__The problem__.
The listing below holds a line with "Zn 8.327 4.234 11.67" and a later line with "Hf 4.505 8.108 18.297". Write out those two lines and every line between them, exactly, and nothing else.

__Exercise inputs__.
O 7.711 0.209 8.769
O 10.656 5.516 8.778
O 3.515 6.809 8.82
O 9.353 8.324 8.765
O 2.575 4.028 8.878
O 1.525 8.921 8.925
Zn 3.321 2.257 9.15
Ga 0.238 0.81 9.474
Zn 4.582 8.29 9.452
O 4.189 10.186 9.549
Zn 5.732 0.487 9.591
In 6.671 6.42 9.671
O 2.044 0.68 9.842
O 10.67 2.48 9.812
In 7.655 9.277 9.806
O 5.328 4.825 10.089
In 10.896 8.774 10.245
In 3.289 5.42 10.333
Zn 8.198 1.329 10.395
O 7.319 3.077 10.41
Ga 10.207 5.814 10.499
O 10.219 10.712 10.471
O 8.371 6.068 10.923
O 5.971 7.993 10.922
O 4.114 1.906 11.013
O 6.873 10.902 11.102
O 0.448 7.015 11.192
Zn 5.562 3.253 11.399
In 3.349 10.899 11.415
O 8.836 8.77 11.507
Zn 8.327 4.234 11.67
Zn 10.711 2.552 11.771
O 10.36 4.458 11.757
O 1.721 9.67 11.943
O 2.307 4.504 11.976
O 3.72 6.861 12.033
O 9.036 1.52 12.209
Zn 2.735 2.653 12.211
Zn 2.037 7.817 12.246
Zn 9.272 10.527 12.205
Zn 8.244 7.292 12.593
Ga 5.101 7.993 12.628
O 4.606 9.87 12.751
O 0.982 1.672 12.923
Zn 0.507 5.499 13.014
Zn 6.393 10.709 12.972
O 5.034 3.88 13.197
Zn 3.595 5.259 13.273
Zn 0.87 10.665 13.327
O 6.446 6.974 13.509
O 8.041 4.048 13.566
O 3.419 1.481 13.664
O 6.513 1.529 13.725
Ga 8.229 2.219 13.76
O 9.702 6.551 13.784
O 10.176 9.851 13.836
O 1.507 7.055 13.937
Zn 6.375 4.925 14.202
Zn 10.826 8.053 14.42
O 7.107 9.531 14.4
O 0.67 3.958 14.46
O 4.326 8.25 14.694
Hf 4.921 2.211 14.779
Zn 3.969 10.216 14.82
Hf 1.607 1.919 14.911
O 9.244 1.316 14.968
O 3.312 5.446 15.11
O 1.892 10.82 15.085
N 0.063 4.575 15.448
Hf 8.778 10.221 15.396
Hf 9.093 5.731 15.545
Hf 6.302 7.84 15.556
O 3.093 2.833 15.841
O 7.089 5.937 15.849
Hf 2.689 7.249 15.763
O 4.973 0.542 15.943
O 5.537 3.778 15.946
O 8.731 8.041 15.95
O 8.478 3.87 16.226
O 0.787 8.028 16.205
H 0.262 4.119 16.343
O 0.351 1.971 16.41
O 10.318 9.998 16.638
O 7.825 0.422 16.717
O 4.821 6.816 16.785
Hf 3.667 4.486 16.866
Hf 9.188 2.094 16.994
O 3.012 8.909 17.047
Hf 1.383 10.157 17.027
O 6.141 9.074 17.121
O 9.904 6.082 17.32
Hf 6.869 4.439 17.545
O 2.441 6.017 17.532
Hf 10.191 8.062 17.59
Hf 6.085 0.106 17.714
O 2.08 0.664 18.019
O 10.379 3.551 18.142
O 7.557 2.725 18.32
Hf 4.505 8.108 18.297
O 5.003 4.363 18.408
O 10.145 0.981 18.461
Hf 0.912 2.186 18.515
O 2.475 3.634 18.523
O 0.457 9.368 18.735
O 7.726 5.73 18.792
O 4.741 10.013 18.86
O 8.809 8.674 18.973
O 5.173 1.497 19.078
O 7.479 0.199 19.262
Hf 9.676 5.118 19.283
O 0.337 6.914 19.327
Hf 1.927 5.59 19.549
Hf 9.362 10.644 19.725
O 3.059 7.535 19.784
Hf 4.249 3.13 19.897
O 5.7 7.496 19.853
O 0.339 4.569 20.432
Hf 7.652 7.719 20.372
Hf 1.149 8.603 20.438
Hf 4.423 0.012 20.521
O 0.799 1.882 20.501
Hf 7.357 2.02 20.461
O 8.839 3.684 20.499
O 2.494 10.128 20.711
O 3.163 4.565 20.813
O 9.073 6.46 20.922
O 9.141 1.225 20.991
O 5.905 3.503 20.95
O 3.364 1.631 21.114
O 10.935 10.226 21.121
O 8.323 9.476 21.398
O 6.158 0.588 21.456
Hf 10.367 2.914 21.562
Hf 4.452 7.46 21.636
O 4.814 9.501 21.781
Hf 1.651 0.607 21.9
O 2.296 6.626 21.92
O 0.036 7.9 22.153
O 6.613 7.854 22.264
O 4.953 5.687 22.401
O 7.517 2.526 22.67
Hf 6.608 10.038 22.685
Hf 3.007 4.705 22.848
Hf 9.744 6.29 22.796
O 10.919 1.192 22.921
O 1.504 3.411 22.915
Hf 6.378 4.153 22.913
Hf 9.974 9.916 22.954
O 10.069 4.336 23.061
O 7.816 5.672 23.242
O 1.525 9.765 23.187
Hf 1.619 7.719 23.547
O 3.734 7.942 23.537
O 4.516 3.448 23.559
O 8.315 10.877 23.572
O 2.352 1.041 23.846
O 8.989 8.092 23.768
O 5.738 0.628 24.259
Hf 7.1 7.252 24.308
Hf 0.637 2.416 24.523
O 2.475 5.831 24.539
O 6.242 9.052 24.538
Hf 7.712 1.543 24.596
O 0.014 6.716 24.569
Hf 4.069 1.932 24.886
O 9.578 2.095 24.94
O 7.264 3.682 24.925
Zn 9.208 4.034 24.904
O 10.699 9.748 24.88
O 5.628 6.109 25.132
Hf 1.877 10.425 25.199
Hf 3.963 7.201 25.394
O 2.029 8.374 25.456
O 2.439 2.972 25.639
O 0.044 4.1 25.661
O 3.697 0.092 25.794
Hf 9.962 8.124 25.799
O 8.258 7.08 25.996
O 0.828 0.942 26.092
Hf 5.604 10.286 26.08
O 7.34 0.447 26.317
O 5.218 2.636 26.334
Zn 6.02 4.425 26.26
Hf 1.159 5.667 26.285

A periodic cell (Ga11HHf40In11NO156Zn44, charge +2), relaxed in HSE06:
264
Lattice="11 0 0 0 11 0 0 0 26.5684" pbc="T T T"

__Output of the exercise__.
Zn 8.327 4.234 11.67
Zn 10.711 2.552 11.771
O 10.36 4.458 11.757
O 1.721 9.67 11.943
O 2.307 4.504 11.976
O 3.72 6.861 12.033
O 9.036 1.52 12.209
Zn 2.735 2.653 12.211
Zn 2.037 7.817 12.246
Zn 9.272 10.527 12.205
Zn 8.244 7.292 12.593
Ga 5.101 7.993 12.628
O 4.606 9.87 12.751
O 0.982 1.672 12.923
Zn 0.507 5.499 13.014
Zn 6.393 10.709 12.972
O 5.034 3.88 13.197
Zn 3.595 5.259 13.273
Zn 0.87 10.665 13.327
O 6.446 6.974 13.509
O 8.041 4.048 13.566
O 3.419 1.481 13.664
O 6.513 1.529 13.725
Ga 8.229 2.219 13.76
O 9.702 6.551 13.784
O 10.176 9.851 13.836
O 1.507 7.055 13.937
Zn 6.375 4.925 14.202
Zn 10.826 8.053 14.42
O 7.107 9.531 14.4
O 0.67 3.958 14.46
O 4.326 8.25 14.694
Hf 4.921 2.211 14.779
Zn 3.969 10.216 14.82
Hf 1.607 1.919 14.911
O 9.244 1.316 14.968
O 3.312 5.446 15.11
O 1.892 10.82 15.085
N 0.063 4.575 15.448
Hf 8.778 10.221 15.396
Hf 9.093 5.731 15.545
Hf 6.302 7.84 15.556
O 3.093 2.833 15.841
O 7.089 5.937 15.849
Hf 2.689 7.249 15.763
O 4.973 0.542 15.943
O 5.537 3.778 15.946
O 8.731 8.041 15.95
O 8.478 3.87 16.226
O 0.787 8.028 16.205
H 0.262 4.119 16.343
O 0.351 1.971 16.41
O 10.318 9.998 16.638
O 7.825 0.422 16.717
O 4.821 6.816 16.785
Hf 3.667 4.486 16.866
Hf 9.188 2.094 16.994
O 3.012 8.909 17.047
Hf 1.383 10.157 17.027
O 6.141 9.074 17.121
O 9.904 6.082 17.32
Hf 6.869 4.439 17.545
O 2.441 6.017 17.532
Hf 10.191 8.062 17.59
Hf 6.085 0.106 17.714
O 2.08 0.664 18.019
O 10.379 3.551 18.142
O 7.557 2.725 18.32
Hf 4.505 8.108 18.297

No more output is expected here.